AIM OF THE EXERCISE
Return exactly the line that contains "When orthorhombic SrLi$_2$SiSe$_4$" and all lines beneath it in the entries, through the very last one.

[Data excerpts]
◆ ◆ ◆ ◆

A fitted model's guesses for materials that may not exist (not first-principles results):

We ran ML-r²SCAN and r²SCAN+rVV10 on orthorhombic Mg$_2$SiS$_2$O$_6$F$_8$ in P2$_1$2$_1$2 and found that its electronic dielectric constant is 2.03.

When cubic K$_3$LaO$_3$ in Pm-3m is calculated with ML-r²SCANh, the electronic dielectric constant is 2.94.

When monoclinic V$_2$OBr$_3$ in P2$_1$/m is calculated with ML-HSE06 hybrid DFT, the electronic dielectric constant is 4.21.

We ran ML-r2SCAN meta-GGA on monoclinic La$_2$ScAlO$_6$ in P2$_1$/c and found that its electronic dielectric constant is 4.55.

We ran ML-HSE06 hybrid DFT on tetragonal Ag$_2$TiSiO$_5$ in P4/nmm and found that its electronic dielectric constant is 3.90.

We ran ML-r2SCAN meta-GGA on cubic Sr$_3$Ca$_6$Te$_4$PbSe$_5$O in Pm-3m and found that its high-frequency dielectric constant ε$_∞$ (r2SCAN) is 6.43.

We ran ML-r2SCAN meta-GGA on BePt4S5 in P-4m2 and found that its high-frequency dielectric constant ε$_∞$ (r2SCAN) is 10.8.

We ran ML-r2SCAN meta-GGA on triclinic La$_5$Y$_{11}$O$_{24}$ in P1 and found that its high-frequency dielectric constant ε$_∞$ (r2SCAN) is 3.85.

When monoclinic Rb$_2$Tl$_{10}$AsP$_3$S$_{16}$ in Pm is calculated with ML-r2SCAN meta-GGA, the high-frequency dielectric constant ε$_∞$ (r2SCAN) is 5.99.

When orthorhombic SrLi$_2$SiSe$_4$ in I222 is calculated with ML-HSE06 hybrid DFT, the electronic dielectric constant is 4.94.

When Al4GeTe4 in I-4 is calculated with ML-HSEsol, the electronic dielectric constant is 8.2.

We ran ML-r2SCAN meta-GGA on Al2Si4O11 in C2 and found that its electronic dielectric constant is 2.35.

◆ ◆ ◆ ◆

WRITTEN SOLUTION
When orthorhombic SrLi$_2$SiSe$_4$ in I222 is calculated with ML-HSE06 hybrid DFT, the electronic dielectric constant is 4.94.

When Al4GeTe4 in I-4 is calculated with ML-HSEsol, the electronic dielectric constant is 8.2.

We ran ML-r2SCAN meta-GGA on Al2Si4O11 in C2 and found that its electronic dielectric constant is 2.35.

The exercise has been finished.